▶ [What you have to do]:
After finding the line with "Ti 2.997 0.796 12.305" in the data below, set down exactly each line through the one with "Mo 38.878 4.283 5.103", inclusive, and stop there.

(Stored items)
Ru 3.938 4.302 7.931
Ru 9.331 4.36 7.935
Ru -0.143 6.681 7.947
Ru 5.255 6.653 7.941
Ru 7.95 6.681 7.941
Ru 6.632 4.327 7.964
Ru 2.571 6.658 7.952
Ru 2.504 0.381 9.978
Ru 10.6 0.49 9.992
Ru 1.286 2.76 9.966
Ru 5.28 0.345 10.074
Ni 7.971 0.458 10.052
Ru 3.95 2.657 10.071
Ru 6.686 2.759 10.097
Ru 9.415 2.859 10.072
Ru -0.059 5.146 10.068
Ru 2.579 5.062 10.073
Ru 5.259 5.061 10.097
Ru 7.958 5.156 10.099
Ru -1.523 7.465 10.087
Ru 1.22 7.468 10.06
Ru 3.834 7.523 10.096
Ru 6.508 7.484 10.083
Ti 5.023 -1.425 12.328
Ti 7.907 -0.754 12.291
Ti 10.861 -0.1 12.303
Ti 2.997 0.796 12.305
Ti 5.839 1.494 12.271
Ti 8.707 2.141 12.277
Ti 0.737 2.925 12.306
Ti 3.745 3.66 12.295
Ti 6.658 4.335 12.294
Ti 9.526 5.052 12.284
Ti 1.651 5.802 12.322
Ti 4.606 6.46 12.273
Ti 7.534 7.198 12.296
N 12.536 -0.468 13.445
N 10.389 1.646 13.431
N 2.471 2.446 13.435
N 9.571 -1.211 13.469
N 4.599 0.257 13.478
N 7.472 0.943 13.455
N 5.395 3.153 13.461
N 8.311 3.823 13.458
N 0.4 4.585 13.474
N 3.32 5.322 13.484
N 6.269 6.013 13.463
N -1.634 6.727 13.489
N 1.258 7.462 13.498
Ti 12.067 1.209 14.636
Ti 11.244 -1.677 14.672
Ti 3.337 -0.953 14.668
Ti 6.24 -0.232 14.668
Ti 9.15 0.485 14.652
Ti 4.156 1.94 14.671
Ti 7.059 2.636 14.665
Ti 9.977 3.361 14.668
Ti 2.076 4.096 14.664
Ti 4.993 4.83 14.676
Ti 7.921 5.522 14.677
Ti 0.01 6.246 14.678
Ti 2.916 6.987 14.677
N 12.906 -2.159 15.911
N 4.994 -1.436 15.933
N 7.9 -0.709 15.929
N 10.817 0.007 15.895
N 2.91 0.733 15.899
N 5.813 1.452 15.919
N 8.725 2.16 15.904
N 11.644 2.888 15.896
N 3.74 3.622 15.91
N 6.654 4.33 15.915
N 9.571 5.041 15.921
N 1.666 5.777 15.932
N 4.583 6.501 15.921
Ti 10.392 1.678 17.149
Ti 6.651 -1.913 17.196
Ti 9.565 -1.188 17.164
Ti 12.487 -0.47 17.151
Ti 4.567 0.247 17.166
Ti 7.472 0.97 17.159
Ti 2.484 2.418 17.153
Ti 5.388 3.139 17.156
Ti 8.316 3.831 17.153
Ti 0.415 4.568 17.167
Ti 3.331 5.302 17.16
Ti 6.251 6.023 17.158
Ti 9.153 6.721 17.162
Mo 13.085 20.288 3.841
Mo 30.25 24.149 3.846
Mo 26.979 24.205 3.786
Mo 24.119 24.346 3.808
Mo 21.346 24.466 3.824
Mo 38.925 24.473 3.838
Mo 2.202 24.575 3.833
Mo 18.602 24.572 3.83
Mo 4.942 24.661 3.832
Mo 7.675 24.72 3.832
Mo 10.405 24.741 3.833
Mo 13.133 24.72 3.833
Mo 15.864 24.66 3.832
Mo 30.148 28.426 3.835
Mo 27.305 28.478 3.828
Mo 32.991 28.498 3.837
Mo 24.448 28.627 3.825
Mo 35.848 28.646 3.84
Mo 21.598 28.781 3.825
Mo 38.689 28.789 3.839
Mo 2.045 28.918 3.836
Mo 18.771 28.919 3.827
Mo 4.851 29.034 3.835
Mo 15.964 29.04 3.828
Mo 7.638 29.122 3.835
Mo 13.179 29.128 3.829
Mo 10.409 29.159 3.832
Mo 12.106 6.833 3.881
Mo 33.33 24.232 3.87
Mo 36.161 24.359 3.853
Mo 2.425 0.117 5.11
Mo 5.254 0.248 5.109
Mo 16.488 0.17 5.109
Mo 8.065 0.348 5.109
Mo 13.663 0.298 5.111
Mo 10.86 0.369 5.109
Mo 36.099 4.179 5.106
Mo 38.878 4.283 5.103
Mo 2.211 4.403 5.099
Mo 5.047 4.546 5.093
Mo 13.843 4.626 5.127
Mo 7.948 4.712 5.099
Mo 10.895 4.772 5.108
Mo 38.685 8.668 5.117
Mo 1.898 8.776 5.114
Mo 4.54 8.907 5.101
Mo 7.095 9.082 5.061
Mo 9.574 9.234 5.087
Mo 35.888 13.042 5.121
Mo 38.521 13.163 5.121
Mo 1.672 13.3 5.119
Mo 4.277 13.45 5.115
Mo 14.762 13.523 5.107
Mo 6.886 13.59 5.114
Mo 12.146 13.64 5.111
Mo 9.513 13.667 5.112
Mo 33.185 17.413 5.106
Mo 35.794 17.554 5.105
Mo 38.4 17.703 5.101
Mo 1.55 17.84 5.099
Mo 17.478 17.906 5.124
Mo 4.184 17.96 5.098
Mo 14.837 18.013 5.123
Mo 6.836 18.051 5.101
Mo 9.504 18.094 5.109
Mo 12.177 18.081 5.118
Mo 28.059 21.819 5.053
Mo 30.495 21.768 5.135
Mo 25.558 22.018 5.081
Mo 35.532 22.096 5.119
Mo 22.958 22.17 5.108
Mo 38.174 22.226 5.106
Mo 1.388 22.334 5.103
Mo 20.299 22.291 5.116
Mo 4.085 22.426 5.103
Mo 17.611 22.392 5.118
Mo 6.79 22.494 5.105
Mo 9.499 22.527 5.11
Mo 12.207 22.519 5.113
Mo 14.913 22.471 5.117
Mo 29.181 26.228 5.112
Mo 32.129 26.291 5.121
Mo 26.233 26.372 5.093
Mo 23.365 26.541 5.095
Mo 35.029 26.457 5.126
Mo 37.864 26.6 5.121
Mo 1.196 26.72 5.116
Mo 20.548 26.677 5.101
Mo 3.974 26.824 5.113
Mo 17.761 26.792 5.105
Mo 6.739 26.905 5.112
Mo 9.491 26.947 5.111
Mo 12.239 26.94 5.108
Mo 14.993 26.884 5.107
Mo 32.009 30.654 5.112
Mo 34.821 30.755 5.111
Mo 37.65 30.886 5.111
Mo 12.011 9.179 5.168
Mo 32.975 21.922 5.159
Mo 6.746 6.771 6.35
Mo 35.223 1.969 6.385
Mo 38.03 2.085 6.383
Mo 1.385 2.214 6.382
Mo 4.227 2.357 6.38
Mo 15.628 2.372 6.396
Mo 7.084 2.505 6.384
Mo 12.77 2.521 6.391
Mo 9.927 2.575 6.386
Mo 37.871 6.428 6.387
Mo 1.149 6.53 6.381
Mo 3.913 6.644 6.367
Mo 13.098 6.794 6.433
Mo 9.837 6.851 6.375
Mo 37.71 10.868 6.401
Mo 0.888 10.987 6.401
Mo 3.505 11.125 6.396
Mo 6.089 11.297 6.385
Mo 13.826 11.325 6.396
Mo 8.665 11.438 6.381
Mo 11.248 11.452 6.396
Mo 34.971 15.251 6.394
Mo 37.592 15.383 6.391
Mo 19.164 15.55 -1.275
Mo 26.008 4.082 0.008
Mo 28.747 4.056 -0.001
Mo 31.504 4.06 -0.001
Mo 34.255 4.12 -0.004
Mo 23.232 4.163 0.009
Mo 20.456 4.279 0.007
Mo 17.652 4.409 0.012
Mo 28.778 8.474 0.014
Mo 31.481 8.482 -0.001
Mo 34.187 8.527 0.006
Mo 23.37 8.579 -0.034
Mo 20.661 8.674 -0.001
Mo 17.994 8.785 -0.005
Mo 15.364 8.926 0.018
Mo 28.781 12.905 -0.008
Mo 31.461 12.919 0.005
Mo 26.126 12.969 -0.009
Mo 34.122 12.977 0.009
Mo 23.468 13.064 -0.013
Mo 20.842 13.182 -0.013
Mo 18.231 13.321 -0.009
Mo 15.63 13.475 -0.004
Mo 28.803 17.34 -0.001
Mo 26.178 17.435 -0.001
Mo 31.437 17.351 -0.003
Mo 23.573 17.577 0.003
Mo 20.967 17.732 0.007
Mo 30.148 30.624 0
Mo 27.349 30.666 -0.002
Mo 24.532 30.779 0.001
Mo 21.696 30.923 -0.002
Mo 26.097 8.505 0.06
Mo 27.825 1.845 1.277
Mo 30.59 1.846 1.275
Mo 25.04 1.925 1.282
Mo 33.365 1.903 1.274
Mo 22.235 2.028 1.285
Mo 19.419 2.169 1.285
Mo 16.577 2.317 1.284
Mo 25.121 6.3 1.279
Mo 27.864 6.26 1.274
Mo 30.583 6.26 1.275
Mo 33.312 6.298 1.277
Mo 22.372 6.389 1.282
Mo 19.64 6.494 1.285
Mo 16.884 6.612 1.296
Mo 27.893 10.707 1.267
Mo 30.575 10.692 1.275
Mo 33.26 10.727 1.285
Mo 25.2 10.769 1.263
Mo 22.523 10.851 1.265
Mo 19.883 10.958 1.266
Mo 17.266 11.094 1.27
Mo 14.68 11.265 1.281
Mo 27.914 15.15 1.268
Mo 30.565 15.124 1.276
Mo 25.268 15.227 1.267
Mo 33.216 15.182 1.283
Mo 22.643 15.365 1.271
Mo 20.034 15.5 1.277
Mo 17.423 15.644 1.284
Mo 29.679 8.472 2.547
Mo 21.557 8.64 2.532
Mo 24.225 8.554 2.484
Mo 27.011 12.947 2.54
Mo 24.346 13.03 2.535
Mo 21.722 13.131 2.543
Mo 19.099 13.275 2.544
Mo 18.377 0.074 2.554
Mo 29.67 4.047 2.555
Mo 24.153 4.134 2.555
Mo 26.923 4.063 2.553
Mo 32.419 4.077 2.553
Mo 21.392 4.247 2.564
Mo 18.587 4.361 2.565
Mo 15.761 4.51 2.571
Mo 26.955 8.494 2.576
Mo 32.382 8.493 2.56
Mo 35.092 8.55 2.56
Mo 18.879 8.746 2.553
Mo 16.234 8.875 2.561
Mo 29.678 12.908 2.554
Mo 32.35 12.932 2.561
Mo 35.007 13.009 2.566
Mo 16.497 13.422 2.551
Mo 29.683 17.335 2.554
Mo 27.052 17.392 2.554
Mo 24.442 17.529 2.558
Mo 21.839 17.679 2.56
Mo 28.283 30.643 2.554
Mo 31.075 30.636 2.556
Mo 25.473 30.738 2.554
Mo 22.641 30.874 2.555
Mo 28.743 1.843 3.833
Mo 25.971 1.894 3.836
Mo 31.514 1.858 3.829
Mo 23.174 1.993 3.838
Mo 20.358 2.122 3.84
Mo 17.528 2.267 3.84
Mo 26.06 6.23 3.799
Mo 28.773 6.254 3.827
Mo 31.491 6.269 3.834
Mo 34.223 6.317 3.832
Mo 23.307 6.378 3.841
Mo 20.547 6.452 3.831
Mo 17.807 6.573 3.847
Mo 28.79 10.698 3.824
Mo 31.47 10.697 3.837
Mo 34.154 10.749 3.841
Mo 23.425 10.801 3.822
Mo 26.115 10.793 3.785
Mo 20.759 10.927 3.815
Mo 18.135 11.044 3.825
Mo 15.537 11.205 3.83
Mo 28.794 15.126 3.827
Mo 31.45 15.136 3.834
Mo 26.146 15.194 3.822
Mo 23.516 15.315 3.824
Mo 20.902 15.456 3.831
Mo 18.294 15.596 3.837
Mo 15.013 6.693 3.859
Mo 19.325 0.027 5.108
Mo 25.082 4.097 5.114
Mo 27.844 4.05 5.117
Mo 30.585 4.051 5.11
Mo 33.338 4.096 5.108
Mo 22.305 4.2 5.111
Mo 19.524 4.32 5.119
Mo 16.708 4.457 5.125
In 25.163 8.526 5.106
Mo 27.95 8.481 5.117
Mo 30.586 8.474 5.113
Mo 33.293 8.508 5.114
Mo 22.38 8.612 5.093
Mo 35.986 8.576 5.118
Mo 19.762 8.708 5.103
Mo 17.103 8.828 5.113
Mo 14.513 8.982 5.138
Mo 27.901 12.928 5.106
Mo 30.569 12.909 5.113
Mo 25.234 13.005 5.096
Mo 33.237 12.952 5.119
Mo 22.587 13.106 5.092
Mo 19.97 13.227 5.099
Mo 17.363 13.372 5.104
Mo 30.558 17.334 5.11
Mo 27.926 17.361 5.109
Mo 25.309 17.477 5.112
Mo 22.705 17.63 5.116
Mo 20.099 17.773 5.119
Mo 29.214 30.631 5.112
Mo 26.411 30.696 5.109
Mo 23.586 30.826 5.111
Mo 20.747 30.968 5.11
Mo 29.67 1.838 6.387
Mo 26.898 1.868 6.391
Mo 32.437 1.879 6.385
Mo 24.11 1.957 6.393
Mo 21.303 2.079 6.394
Mo 18.474 2.216 6.396
Mo 29.681 6.25 6.393
Mo 24.183 6.276 6.427
Mo 26.936 6.288 6.383
Mo 32.401 6.282 6.386
Mo 35.136 6.34 6.389
Mo 21.46 6.422 6.395
Mo 18.725 6.533 6.395
Mo 15.953 6.652 6.412
Mo 26.978 10.7 6.372
Mo 29.683 10.698 6.391
Mo 32.365 10.708 6.391
Mo 24.286 10.843 6.405
Mo 35.047 10.775 6.4
Mo 21.637 10.886 6.378
Mo 19.008 11 6.375
Mo 16.4 11.147 6.385
Mo 29.682 15.123 6.384
Mo 27.029 15.166 6.379
Mo 32.334 15.155 6.392
Mo 24.392 15.27 6.379
Mo 21.775 15.404 6.384

The defect in the perfect supercell (InMo215), relaxed in PBEsol with the first 40 atoms held:
216
Lattice="21.6841 0 0 10.8421 19.9182 3.8332 0 0 7.6665" pbc="T T T"
Mo 13.553 0 0
Mo 14.456 0 2.556
Mo 14.456 8.853 2.556
Mo 9.035 13.279 2.556
Mo 11.746 13.279 2.556
Mo 14.456 13.279 2.556
Mo 17.167 13.279 2.556
Mo 13.553 2.213 3.833
Mo 13.553 6.639 3.833
Mo 13.553 11.066 3.833
Mo 21.684 15.492 3.833
Mo 24.395 15.492 3.833
Mo 27.105 15.492 3.833
Mo 12.649 0 5.111
Mo 12.649 8.853 5.111
Mo 9.939 13.279 5.111
Mo 12.649 13.279 5.111
Mo 15.36 13.279 5.111
Mo 18.07 13.279 5.111
Mo 23.491 17.705 5.111
Mo 26.202 17.705 5.111
Mo 11.746 11.066 6.389
Mo 14.456 11.066 6.389
Mo 19.877 15.492 6.389
Mo 22.588 15.492 6.389
Mo 25.298 15.492 6.389
Mo 28.009 15.492 6.389
Mo 13.553 8.853 7.667
Mo 10.842 13.279 7.667
Mo 13.553 13.279 7.667
Mo 16.263 13.279 7.667
Mo 24.395 17.705 7.667
Mo 12.649 11.066 8.944
Mo 15.36 11.066 8.944
Mo 20.781 15.492 8.944
Mo 23.491 15.492 8.944
Mo 26.202 15.492 8.944
Mo 28.912 15.492 8.944
Mo 22.588 17.705 10.222
Mo 25.298 17.705 10.222
Mo 10.844 -0.001 0.001
Mo 16.262 0 0
Mo 1.782 2.146 1.316
Mo 4.51 2.225 1.273
Mo 7.239 2.201 1.285
Mo 9.94 2.214 1.276
Mo 12.652 2.211 1.279
Mo 15.357 2.212 1.279
Mo 18.068 2.213 1.276
Mo 20.768 2.206 1.282
Mo 7.239 6.648 1.285
Mo 12.652 6.641 1.279
Mo 15.357 6.641 1.279
Mo 20.768 6.646 1.282
Mo 23.466 6.703 1.314
Mo 22.595 4.426 2.53
Mo 6.32 0.004 2.556
Mo 11.745 0 2.554
Mo 17.164 -0.002 2.556
Mo 3.65 4.425 2.625
Mo 6.332 4.428 2.571
Mo 9.038 4.425 2.555
Mo 11.748 4.426 2.557
Mo 14.454 4.426 2.556
Mo 17.166 4.427 2.554
Mo 19.87 4.428 2.562
Mo 6.321 8.849 2.554
Mo 9.039 8.856 2.558
Mo 11.747 8.853 2.555
Mo 17.165 8.855 2.556
Mo 19.875 8.858 2.554
Mo 22.582 8.864 2.559
Mo 25.305 8.863 2.561
Mo 22.587 13.28 2.556
Mo 28.009 13.279 2.557
Mo 2.71 2.196 3.835
Mo 5.435 2.204 3.833
Mo 8.135 2.211 3.833
Mo 10.845 2.212 3.834
Mo 16.261 2.213 3.834
Mo 18.97 2.211 3.835
Mo 21.672 2.205 3.837
Mo 5.434 6.647 3.831
Mo 8.136 6.642 3.833
Mo 10.844 6.64 3.833
Mo 16.26 6.64 3.833
Mo 18.97 6.642 3.835
Mo 21.671 6.649 3.836
Mo 24.396 6.657 3.834
Mo 8.133 11.067 3.833
Mo 10.844 11.066 3.834
Mo 16.261 11.066 3.833
Mo 18.973 11.068 3.834
Mo 21.679 11.076 3.837
Mo 24.394 11.066 3.833
Mo 27.109 11.075 3.831
Mo 10.842 15.49 3.834
Mo 13.554 15.491 3.834
Mo 16.264 15.49 3.835
Mo 18.974 15.492 3.835
Mo 29.816 15.492 3.832
Mo 13.553 19.901 3.835
Mo 16.27 19.908 3.841
Mo 18.976 19.916 3.834
Mo 29.814 19.916 3.833
Mo 23.456 4.428 5.044
Mo 9.941 -0.002 5.111
Mo 15.359 0 5.112
Mo 20.785 0.004 5.114
Mo 4.511 4.427 5.139
Mo 7.236 4.425 5.106
Mo 9.939 4.426 5.114
Mo 12.652 4.426 5.111
Mo 15.358 4.426 5.11
Mo 18.068 4.428 5.113
Mo 20.774 4.425 5.097
Mo 20.785 8.849 5.112
Mo 7.231 8.856 5.112
Mo 9.942 8.855 5.111
Mo 15.36 8.853 5.113
Mo 18.066 8.858 5.108
Mo 23.483 8.864 5.105
Mo 26.208 8.864 5.109
Mo 7.23 13.281 5.112
Mo 20.78 13.279 5.11
Mo 23.493 13.284 5.111
Mo 26.202 13.281 5.111
Mo 9.938 17.703 5.113
Mo 12.649 17.703 5.113
Mo 15.362 17.701 5.11
Mo 18.075 17.702 5.111
Mo 20.782 17.703 5.111
Mo 28.91 17.703 5.112
Mo 3.639 2.15 6.354
Mo 6.338 2.206 6.386
Mo 9.038 2.212 6.39
Mo 11.749 2.212 6.388
Mo 14.454 2.211 6.388
Mo 17.165 2.214 6.391
Mo 19.867 2.205 6.383
Mo 22.596 2.223 6.398
Mo 6.338 6.647 6.386
Mo 9.038 6.64 6.391
Mo 11.749 6.641 6.388
Mo 14.453 6.642 6.388
Mo 17.165 6.639 6.391
Mo 22.596 6.628 6.395
Mo 19.866 6.652 6.383
Mo 25.324 6.706 6.353
Mo 6.325 11.068 6.388
Mo 9.037 11.068 6.388
Mo 17.166 11.068 6.389
Mo 19.872 11.069 6.39
Mo 22.585 11.07 6.39
Mo 25.298 11.068 6.388
Mo 9.033 15.49 6.388
Mo 11.745 15.49 6.39
Mo 14.454 15.487 6.389
Mo 17.167 15.493 6.39
Mo 11.74 19.907 6.393
Mo 14.465 19.907 6.396
Mo 19.881 19.913 6.393
Mo 30.717 19.915 6.389
In 2.711 4.426 7.668
Mo 5.504 4.426 7.676
Mo 8.144 4.426 7.67
Mo 10.851 4.426 7.667
Mo 13.553 4.426 7.667
Mo 16.255 4.427 7.667
Mo 18.962 4.427 7.664
Mo 21.602 4.427 7.659
Mo 5.429 8.862 7.672
Mo 8.134 8.855 7.668
Mo 10.844 8.853 7.667
Mo 16.262 8.854 7.666
Mo 18.971 8.855 7.666
Mo 21.677 8.863 7.66
Mo 24.394 8.87 7.666
Mo 8.132 13.279 7.668
Mo 18.974 13.279 7.665
Mo 21.684 13.281 7.665
Mo 24.394 13.28 7.666
Mo 27.106 13.281 7.666
Mo 10.838 17.696 7.67
Mo 13.553 17.705 7.667
Mo 16.268 17.695 7.664
Mo 18.975 17.703 7.667
Mo 21.686 17.705 7.667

▶ [Completed exercise]:
Ti 2.997 0.796 12.305
Ti 5.839 1.494 12.271
Ti 8.707 2.141 12.277
Ti 0.737 2.925 12.306
Ti 3.745 3.66 12.295
Ti 6.658 4.335 12.294
Ti 9.526 5.052 12.284
Ti 1.651 5.802 12.322
Ti 4.606 6.46 12.273
Ti 7.534 7.198 12.296
N 12.536 -0.468 13.445
N 10.389 1.646 13.431
N 2.471 2.446 13.435
N 9.571 -1.211 13.469
N 4.599 0.257 13.478
N 7.472 0.943 13.455
N 5.395 3.153 13.461
N 8.311 3.823 13.458
N 0.4 4.585 13.474
N 3.32 5.322 13.484
N 6.269 6.013 13.463
N -1.634 6.727 13.489
N 1.258 7.462 13.498
Ti 12.067 1.209 14.636
Ti 11.244 -1.677 14.672
Ti 3.337 -0.953 14.668
Ti 6.24 -0.232 14.668
Ti 9.15 0.485 14.652
Ti 4.156 1.94 14.671
Ti 7.059 2.636 14.665
Ti 9.977 3.361 14.668
Ti 2.076 4.096 14.664
Ti 4.993 4.83 14.676
Ti 7.921 5.522 14.677
Ti 0.01 6.246 14.678
Ti 2.916 6.987 14.677
N 12.906 -2.159 15.911
N 4.994 -1.436 15.933
N 7.9 -0.709 15.929
N 10.817 0.007 15.895
N 2.91 0.733 15.899
N 5.813 1.452 15.919
N 8.725 2.16 15.904
N 11.644 2.888 15.896
N 3.74 3.622 15.91
N 6.654 4.33 15.915
N 9.571 5.041 15.921
N 1.666 5.777 15.932
N 4.583 6.501 15.921
Ti 10.392 1.678 17.149
Ti 6.651 -1.913 17.196
Ti 9.565 -1.188 17.164
Ti 12.487 -0.47 17.151
Ti 4.567 0.247 17.166
Ti 7.472 0.97 17.159
Ti 2.484 2.418 17.153
Ti 5.388 3.139 17.156
Ti 8.316 3.831 17.153
Ti 0.415 4.568 17.167
Ti 3.331 5.302 17.16
Ti 6.251 6.023 17.158
Ti 9.153 6.721 17.162
Mo 13.085 20.288 3.841
Mo 30.25 24.149 3.846
Mo 26.979 24.205 3.786
Mo 24.119 24.346 3.808
Mo 21.346 24.466 3.824
Mo 38.925 24.473 3.838
Mo 2.202 24.575 3.833
Mo 18.602 24.572 3.83
Mo 4.942 24.661 3.832
Mo 7.675 24.72 3.832
Mo 10.405 24.741 3.833
Mo 13.133 24.72 3.833
Mo 15.864 24.66 3.832
Mo 30.148 28.426 3.835
Mo 27.305 28.478 3.828
Mo 32.991 28.498 3.837
Mo 24.448 28.627 3.825
Mo 35.848 28.646 3.84
Mo 21.598 28.781 3.825
Mo 38.689 28.789 3.839
Mo 2.045 28.918 3.836
Mo 18.771 28.919 3.827
Mo 4.851 29.034 3.835
Mo 15.964 29.04 3.828
Mo 7.638 29.122 3.835
Mo 13.179 29.128 3.829
Mo 10.409 29.159 3.832
Mo 12.106 6.833 3.881
Mo 33.33 24.232 3.87
Mo 36.161 24.359 3.853
Mo 2.425 0.117 5.11
Mo 5.254 0.248 5.109
Mo 16.488 0.17 5.109
Mo 8.065 0.348 5.109
Mo 13.663 0.298 5.111
Mo 10.86 0.369 5.109
Mo 36.099 4.179 5.106
Mo 38.878 4.283 5.103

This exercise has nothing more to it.